Copy out all of the data below with no alterations.
[Opening Records provided section]
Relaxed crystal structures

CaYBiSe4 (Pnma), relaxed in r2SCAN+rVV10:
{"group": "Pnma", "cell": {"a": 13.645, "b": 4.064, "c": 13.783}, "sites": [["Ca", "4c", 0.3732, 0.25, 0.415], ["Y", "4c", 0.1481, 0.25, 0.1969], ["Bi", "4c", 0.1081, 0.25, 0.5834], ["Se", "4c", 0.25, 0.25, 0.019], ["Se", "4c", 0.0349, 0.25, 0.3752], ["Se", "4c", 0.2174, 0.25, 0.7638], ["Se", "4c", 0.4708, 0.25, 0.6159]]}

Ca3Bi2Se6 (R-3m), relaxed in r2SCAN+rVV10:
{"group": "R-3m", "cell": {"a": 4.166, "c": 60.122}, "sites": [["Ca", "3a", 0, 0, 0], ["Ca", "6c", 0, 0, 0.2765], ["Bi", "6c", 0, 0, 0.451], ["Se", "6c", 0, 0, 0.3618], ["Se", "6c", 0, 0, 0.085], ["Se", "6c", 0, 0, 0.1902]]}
[Closing Records provided section]
■ Answer space:
Relaxed crystal structures

CaYBiSe4 (Pnma), relaxed in r2SCAN+rVV10:
{"group": "Pnma", "cell": {"a": 13.645, "b": 4.064, "c": 13.783}, "sites": [["Ca", "4c", 0.3732, 0.25, 0.415], ["Y", "4c", 0.1481, 0.25, 0.1969], ["Bi", "4c", 0.1081, 0.25, 0.5834], ["Se", "4c", 0.25, 0.25, 0.019], ["Se", "4c", 0.0349, 0.25, 0.3752], ["Se", "4c", 0.2174, 0.25, 0.7638], ["Se", "4c", 0.4708, 0.25, 0.6159]]}

Ca3Bi2Se6 (R-3m), relaxed in r2SCAN+rVV10:
{"group": "R-3m", "cell": {"a": 4.166, "c": 60.122}, "sites": [["Ca", "3a", 0, 0, 0], ["Ca", "6c", 0, 0, 0.2765], ["Bi", "6c", 0, 0, 0.451], ["Se", "6c", 0, 0, 0.3618], ["Se", "6c", 0, 0, 0.085], ["Se", "6c", 0, 0, 0.1902]]}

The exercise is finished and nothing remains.